__EXERCISE__: Search the records for the string "zinc" and return each line that has it.

__DATA EXTRACT__:
Y$_2$VO$_5$ (C2/c); HSE06; computed E$_{LUMO}$ − E$_{HOMO}$ 2.800 eV; maximum local spin moment 0.922 Bohr magnetons
copper zinc tin selenide (Cu$_2$ZnSnSe$_4$) (I$\bar{4}$2m), germanium-on-selenium substitution, dopant: Ge, 6.25%; optPBE-vdW; computed E$_{LUMO}$ − E$_{HOMO}$ 0.000 eV
Ag$_2$PdO$_2$ (Immm), nitrogen-on-oxygen substitution, dopant: N, 7.14%; PBEsol; computed E$_{LUMO}$ − E$_{HOMO}$ 0.000 eV
CaCoC$_2$O$_6$ (R$\bar{3}$), sulfur-on-oxygen substitution, 1/24 substitution; PBEsol; computed E$_{LUMO}$ − E$_{HOMO}$ 0.154 eV
SnGe$_2$Si$_4$ (R3m), neutral silicon monovacancy (site 2 of 8), simulation box of 42 atoms; PBEsol (remark: doubtful: it relaxed to a cell whose proportions differ from the given one's by over 8%); computed E$_{LUMO}$ − E$_{HOMO}$ 0.000 eV
orthorhombic lanthanum gallium oxide, strontium-on-lanthanum substitution, 1/8 substitution; HSE06 (remark: doubtful: the run may have ended in a false, metastable or unconverged electronic or spin state); computed E$_{LUMO}$ − E$_{HOMO}$ 0.000 eV; maximum local spin moment 0.082 Bohr magnetons
hexagonal Gd2O3 (P-3m1), Er substituting for Gd, 1 in 12; HSE06; computed E$_{LUMO}$ − E$_{HOMO}$ 5.345 eV; net spin magnetisation per cell 80 Bohr magnetons; maximum local spin moment 6.844 Bohr magnetons
chalcopyrite zinc silicon diphosphide (I$\bar{4}$2d), nickel-on-zinc substitution, 1/8 substitution; HSE06; computed E$_{LUMO}$ − E$_{HOMO}$ 0.000 eV; net spin magnetisation per cell 2 Bohr magnetons; maximum local spin moment 1.113 Bohr magnetons
tungsten(IV) chloride (WCl$_4$) (C2/m); PBE0-1/3; computed E$_{LUMO}$ − E$_{HOMO}$ 2.431 eV
1T-stannic selenide (P$\bar{3}$m1); rVV10; computed E$_{LUMO}$ − E$_{HOMO}$ 0.188 eV
double perovskite Sr$_2$CoNbO$_6$ (Fm$\bar{3}$m), neutral cobalt-on-niobium antisite, simulation box of 40 atoms; r2SCAN; computed E$_{LUMO}$ − E$_{HOMO}$ 0.000 eV
LaAg$_3$Sb$_2$ (P$\bar{3}$m1), neutral lanthanum-on-silver antisite (6-fold site), simulation box of 36 atoms; r2SCAN (remark: doubtful: the moment doesn't fit the electron count, so bands are partly filled on this k-mesh); computed E$_{LUMO}$ − E$_{HOMO}$ 0.000 eV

__SOLUTION BELOW__:
copper zinc tin selenide (Cu$_2$ZnSnSe$_4$) (I$\bar{4}$2m), germanium-on-selenium substitution, dopant: Ge, 6.25%; optPBE-vdW; computed E$_{LUMO}$ − E$_{HOMO}$ 0.000 eV
chalcopyrite zinc silicon diphosphide (I$\bar{4}$2d), nickel-on-zinc substitution, 1/8 substitution; HSE06; computed E$_{LUMO}$ − E$_{HOMO}$ 0.000 eV; net spin magnetisation per cell 2 Bohr magnetons; maximum local spin moment 1.113 Bohr magnetons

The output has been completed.